> [TASK TO COMPLETE]: Restate verbatim the span of lines below between the line with "Task: estimate the r2SCAN+U result for CoAsO₄" and the line with "A: The formation energy is -1.68 eV per atom.", including those two lines, and only that span.

┄┄┄┄┄┄┄┄┄┄

Calculations on decomposition of adsorbed CHNH2 to adsorbed NH2 and adsorbed CH on Al/Sc-terminated Al3Sc(111) with harmonic transition-state theory on rev-vdW-DF2 (remark: this method missed its lab check on barriers) yield a log10 of the forward rate constant in s⁻¹ (200 °C) of 3.0, a log10 of the forward rate constant in s⁻¹ (300 °C) of 5.0, a log10 of the forward rate constant in s⁻¹ (400 °C) of 6.3 and a log10 of the backward rate constant in s⁻¹ (300 °C, per site at unit coverages) of 0.4.
With RPA@PBEsol//r2SCAN+rVV10, we obtain for the reaction HBr(g) → HBr(surface, split or whole) on initially bare InP(110), after adsorbing 6.1 HBr per nm² (1.47 nm² cell) (remark: r2SCAN+rVV10 missed its lab check on metals; a rebuilt layer, which a real surface needn't reach) a mean reaction energy (from zero up to this coverage) of -1.33 eV.
Calculations on AlH(CH3)2 + HCl → Al(CH3)2Cl + H2 (gas-phase protonolysis) with ωB97X-D3(BJ) yield a Al-H distance (reacting bond in the first reactant) of 1.59 Å, a Al-H Mayer bond order (reacting bond in the first reactant) of 0.94, a Hirshfeld charge on the Al in the first reactant of 0.55 e, a H-Cl distance (reacting bond in the second reactant) of 1.28 Å and a H-Cl Mayer bond order (reacting bond in the second reactant) of 0.99.
Calculations on an O atom (bonded to 1 In and 2 Ga; 3.07 Å from the defect) at interstitial H (charge -1; as a hydroxyl; nearest metals Ga at 2.4 Å, In at 2.7 Å, In at 2.8 Å, Ga at 3.1 Å and Zn at 3.4 Å) in amorphous 1:3:2 indium-gallium-zinc oxide with DFT (r2SCAN) (remark: such values missed their lab check; a learned potential made the glass; metals trap two of the electrons, and in HSE06 such forms are almost never as stable as charge +1) yield a quadrupole coupling C_Q of ¹⁷O of 5.47 MHz and a field-gradient asymmetry η of 0.28.
With ωB97M-V/SMD//B3LYP-D4, we obtain for the first transition state in the aqueous cleavage of the Si-O bond of Si(OH)3-OGe(OH)3 (a cluster model of SiGe's oxide) by HF with H3O⁺ (3 further explicit waters, etchant at 1 mol/L, its parts already together, associative path; at this point: Si-F forms and H transfer) a Si-O Wiberg bond order (bond to the leaving group) of 0.70, an intrinsic atomic orbital charge on the central Si of 1.92 e, an intrinsic atomic orbital charge on the leaving O of -0.97 e and a Si-F Wiberg bond order (forming bond) of 0.27.
Calculations on lanthanum replacing zirconium in HfZrO4 (Pc) (polar orthorhombic phase, Hf and Zr in alternate (001) planes, charge +1, spin 1, about C1 symmetry, nucleus: O with 1 O at 2.08 Å, 1 Hf at 2.09 Å, 1 Zr at 2.13 Å and 1 La at 2.31 Å, 5.24 Å from the atom with the most spin) with DD-PBE0 on HSE06 geometries (remark: a lower, rearranged state exists; the defect's images may have set the spin's place) yield an isotropic ¹⁷O hyperfine coupling a of -27.3 MHz, an axial ¹⁷O hyperfine coupling b (A∥ = a + 2b) of -42.9 MHz, a quadrupole coupling eQVzz/h of ¹⁷O of -8.82 MHz and a net spin on the atom (in its Voronoi cell) of 0.523 electrons.
With a collision-limit estimate on ωB97M(2)//PBE0-D3(BJ), we obtain for the gas-phase reaction WCp2H2 → WCp2H + H (remark: not checked against measurements) a log10 of an upper bound on the high-pressure rate constant in s⁻¹ (200 °C) of -18.0, a log10 of an upper bound on the high-pressure rate constant in s⁻¹ (300 °C) of -11.9 and a log10 of an upper bound on the high-pressure rate constant in s⁻¹ (400 °C) of -7.6.
With DD-r2SCAN, we obtain for a pair made of boron replacing silicon and boron replacing silicon in beta-Si3N4 (in its lowest form at each charge) (remark: not checked against measurements) a relaxation volume (charge -1, Fermi level at the valence band top) of -12.9 Å³ and a relaxation volume (charge -1, Fermi level at the conduction band bottom) of -15.1 Å³.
Task: estimate the PBEsol result for P substituting for C (P_C) in Zr4Al2CS [#164] (1 out of 4).
Answer: substitution energy E_sub -0.4 eV

Task: estimate the LDA result for Al substituting for Cd (Al_Cd) in ordered Cd0.5Zn0.5S [#115] (1 out of 8).
Answer: substitution energy E_sub -0.1 eV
DFT results

Compound  Symmetry  System  Method  Computed band gap [eV]
Ge4SeTe3  Pm  ε_[100] = -0.8%, uniaxial  LDA  0.21
YSiNO2  Imma  -  HSE06  3.81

Calculated properties

* In4Al2Sb3As3 [P-4m2]: r²SCAN crystal density 5.131 g/cm3, avg. NN distance r_NN 2.644 Å, a 4.378 Å, length of lattice vector c 18.63 Å, Al-site bond length averaged over the 4 nearest neighbours 2.607 Å
* CaBaTi2O6 [P4mm]: r²SCAN crystal density 5.019 g/cm3, a 3.912 Å, Ba-site bond length averaged over the 8 nearest neighbours 2.779 Å
* PbO2 [Fm-3m]: r²SCAN crystal density 10.49 g/cm3, avg. NN distance r_NN 2.308 Å, a 5.330 Å, shortest interatomic distance involving Pb 2.308 Å; vs measured: a = 5.349 Å (fluorite); PbO2 (β, P42/mnm): density = 9.375 g/cm³ (single crystal)
* MgSmPd4In2 [R-3m]: PBEsol crystal density 9.439 g/cm3, avg. NN distance r_NN 2.741 Å, a 4.586 Å, length of lattice vector c 24.05 Å, Sm-site bond length averaged over the 14 nearest neighbours 3.181 Å
* TiIr2Ni [I-4m2]: r²SCAN crystal density 15.04 g/cm3, avg. NN distance r_NN 2.636 Å, a 3.728 Å, length of lattice vector c 7.798 Å, Ir-site bond length averaged over the 12 nearest neighbours 2.677 Å
* Lu6Cu2ZnAg3 [I4mm]: PBEsol crystal density 10.66 g/cm3, avg. NN distance r_NN 2.950 Å, a 4.832 Å, length of lattice vector c 20.90 Å, mean first-shell distance at the Lu site 3.126 Å
* PtAu4Li4 [I4/mmm]: r²SCAN crystal density 12.18 g/cm3, avg. NN distance r_NN 2.699 Å, a 8.368 Å, length of lattice vector c 3.934 Å, Li-site bond length averaged over the 12 nearest neighbours 2.773 Å
* Y2Pt10Cd3Ga [Amm2]: r²SCAN crystal density 15.47 g/cm3, avg. NN distance r_NN 2.780 Å, a 5.860 Å, lattice constant b 5.864 Å, length of lattice vector c 15.84 Å, Cd-site bond length averaged over the 12 nearest neighbours 2.861 Å
* Hg2Mg4S2Te3Se [Cm]: r²SCAN crystal density 4.838 g/cm3, avg. NN distance r_NN 2.593 Å, a 22.61 Å, lattice constant b 4.368 Å, length of lattice vector c 7.550 Å, lattice parameter β (conventional cell) 109.4 °
* ZrCo6Sn4Si2 [P-6m2]: PBEsol crystal density 8.729 g/cm3, avg. NN distance r_NN 2.540 Å, a 5.126 Å, length of lattice vector c 8.156 Å, mean first-shell distance at the Sn site 2.609 Å
* Ba3SiI2 [Immm]: r²SCAN crystal density 4.360 g/cm3, avg. NN distance r_NN 3.376 Å, a 4.926 Å, lattice constant b 6.919 Å, length of lattice vector c 15.51 Å, I-site bond length averaged over the 6 nearest neighbours 3.662 Å
* TaZn3 [I4/mmm]: PBEsol crystal density 10.68 g/cm3, avg. NN distance r_NN 2.681 Å, a 3.908 Å, length of lattice vector c 15.36 Å, Zn-site bond length averaged over the 12 nearest neighbours 2.748 Å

Computed values

When NiCoFe2 (Pmmm) is calculated with MACE-MPA-0 (machine-learned potential), the lowest optical phonon at the zone centre (negative if imaginary) is 109.7 cm⁻¹. When Ag3Sb (Pmmn) is calculated with PBE+D3(BJ), the theoretical band gap is 0.00 eV. Experiment gives Ag3Sb (phase not stated) a band gap of 0 eV (metallic, no gap). We ran PET-MAD-S 1.6 (machine-learned potential) on Ti3GaBe2 (P-3m1) and found that its volume is 13.6 Å³/atom. We ran DFT (PBEsol) on ZnMg3Se3S (Amm2) (remark: doubtful: the cell and its end members may not have kept one structure) and found that its energy of mixing from Mg3ZnS4 and Mg3ZnSe4 in the Cmmm structure is 11.43 meV/atom. We ran DFT (PBE) on GaIn5P6 (P31m) and found that its volume is 25.4 Å³/atom. When the (1 1 1) surface plane of antifluorite lithium telluride (Fm-3m) (11.3 Å slab) is calculated with DFT (PBE), the electron affinity is 1.72 eV. We ran revPBE on MnCaF4 (I4/mcm) and found that its largest spin moment on one atom is 4.678 μB. When the point defect C_N (next to 2 Hf and 4 Ti) in TiHfN2 (P4/mmm) (25% C-doped) is calculated with SCAN, the density of states within about 0.4 eV of the Fermi level is 0.337 states/eV per atom. When a sheet of Pt2Pd2Se4TeS3 is calculated with DFT (PBEsol) (remark: doubtful), the ionization energy is 5.47 eV. When the (1 0 0) surface plane of PdCo3 (Imm2) (7.7 Å slab) is calculated with DFT (PBE), the work function is 4.40 eV. When the (11-20) surface plane of AlBAs2 (R3m) (5.6 Å slab) is calculated with revPBE+D3(BJ), the work function is 4.91 eV. We ran r2SCAN meta-GGA on Ga2InAsP2 (Cc) and found that its hole mass (harmonic mean over directions) is 0.191 m_e and its energy of mixing from Ga3AsP2 and In3AsP2 in the Cc structure is 17.64 meV/atom. We ran DFT (PBEsol) on aluminum niobate (Pnc2) and found that its energy of formation is -2.86 eV/atom. We ran DFT (PBEsol) on Ta2V (Fmmm) and found that its volume is 16.3 Å³/atom. We ran DFT (PBEsol) on the (0 1 0) surface plane of Sn2GeSi (Cm) (5.5 Å slab) (remark: doubtful) and found that its density of states within about 0.2 eV of the Fermi level is 0.538 states/eV per atom. When BiSbSeTe2 (Cm) is calculated with r²SCAN+D3(BJ), the lattice constant a is 7.366 Å, the lattice constant b is 4.250 Å and the lattice constant c is 20.44 Å. When body-centered cubic potassium is calculated with DFT (PBE) (remark: doubtful), the lattice constant a is 5.281 Å, the mean distance to the nearest neighbour is 4.573 Å and the mean distance from K to its 8 nearest neighbours is 4.573 Å. Experimentally, it has a = 5.2 Å. We ran CHGNet 0.3.0+D3(BJ) (machine-learned potential) on Zn9Hg9P2S16 (Cm) (middle pair) and found that its interaction energy of the pair (negative for attraction) is -0.114 eV. We ran DFT (PBE) on the (0 0 1) surface plane of θ-alumina (C2/m) (11.0 Å slab) and found that its mean distance to the nearest neighbour is 1.778 Å, its distance between the film's outermost nuclei is 9.939 Å and its shortest distance between two atoms is 1.717 Å. When the (1 0 0) surface plane of Ga2Nb3 (P4/mbm) (6.9 Å slab) is calculated with PET-OMat-S (machine-learned potential), the surface energy is 2.40 J/m2. We ran LAK on NbTa2C3 (Fmmm) and found that its density of states within about 0.4 eV of the Fermi level is 0.282 states/eV per atom. When Ta3ZrSi2Ge2 (Fmmm) is calculated with DFT (PBE), the energy of formation is -0.23 eV/atom. When the (0 0 1) surface plane of WGeSi (Cmcm) (11.5 Å slab) is calculated with PW91, the density of states within about 0.2 eV of the Fermi level is 0.586 states/eV per atom. When TaNb2CN2 (P3m1) is calculated with PET-OMat-S (machine-learned potential), the elastic constant C44 is 167.9 GPa and the Poisson's ratio (Hill average) is 0.242.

Calculated properties

compound; symmetry; functional; modulus of rigidity [GPa]; Young's modulus [GPa]
HfIr3H; P4/mmm; r²SCAN; 185; 459
Si15C12N4; I-43m; r²SCAN; 180; 423
YScTi; P6_3/mmc; r²SCAN; 28; 72
MgIr2P2; P3221; GGA-PBEsol; 22; 62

First-principles data

Q: What does r²SCAN give for L12-ordered CuAu₃ (NSP calculation)?
A: The formation energy is -0.02 eV per atom.
Measurements on CuAu3 (phase not stated) find a formation enthalpy of -16.1 kJ/mol (298 K).

Task: estimate the r²SCAN result for NbNiPt (space group Ama2) (NSP calculation).
Answer: formation energy -0.51 eV per atom

Task: estimate the GGA-PBE result for NbVC₂ (space group R3̄m).
Answer: formation energy -0.45 eV per atom

Task: estimate the r2SCAN+U result for CoAsO₄ (space group Pmn2₁).
Answer: formation energy -1.20 eV per atom

Task: estimate the r2SCAN+U result for Ruddlesden–Popper La₄Co₃O₁₀ (space group P2₁/c).
Answer: formation energy -2.76 eV per atom

Q: What does r²SCAN give for EuRh2P2 (space group I4/mmm)?
A: The formation energy is -1.10 eV per atom.

Q: What does r2SCAN+U give for Ca₂FeO₃Cl (space group P4/nmm)?
A: The formation energy is -2.63 eV per atom.

Q: What does r2SCAN+rVV10 give for PtSnBr₆ (space group R3)?
A: The formation energy is -0.52 eV per atom.

Q: What does r²SCAN give for Na₂Mn₅F₁₂ (space group P1)?
A: The formation energy is -2.87 eV per atom.

Q: What does r²SCAN give for MnSb2O6 (space group P42/mnm)?
A: The formation energy is -1.68 eV per atom.

Task: estimate the r²SCAN result for NaBiCu₂F₈ (space group I422).
Answer: formation energy -2.31 eV per atom

Q: What does r²SCAN give for TaNCl (space group Pmmn)?
A: The formation energy is -1.37 eV per atom.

┄┄┄┄┄┄┄┄┄┄

> [RESULT BELOW]:
Task: estimate the r2SCAN+U result for CoAsO₄ (space group Pmn2₁).
Answer: formation energy -1.20 eV per atom

Task: estimate the r2SCAN+U result for Ruddlesden–Popper La₄Co₃O₁₀ (space group P2₁/c).
Answer: formation energy -2.76 eV per atom

Q: What does r²SCAN give for EuRh2P2 (space group I4/mmm)?
A: The formation energy is -1.10 eV per atom.

Q: What does r2SCAN+U give for Ca₂FeO₃Cl (space group P4/nmm)?
A: The formation energy is -2.63 eV per atom.

Q: What does r2SCAN+rVV10 give for PtSnBr₆ (space group R3)?
A: The formation energy is -0.52 eV per atom.

Q: What does r²SCAN give for Na₂Mn₅F₁₂ (space group P1)?
A: The formation energy is -2.87 eV per atom.

Q: What does r²SCAN give for MnSb2O6 (space group P42/mnm)?
A: The formation energy is -1.68 eV per atom.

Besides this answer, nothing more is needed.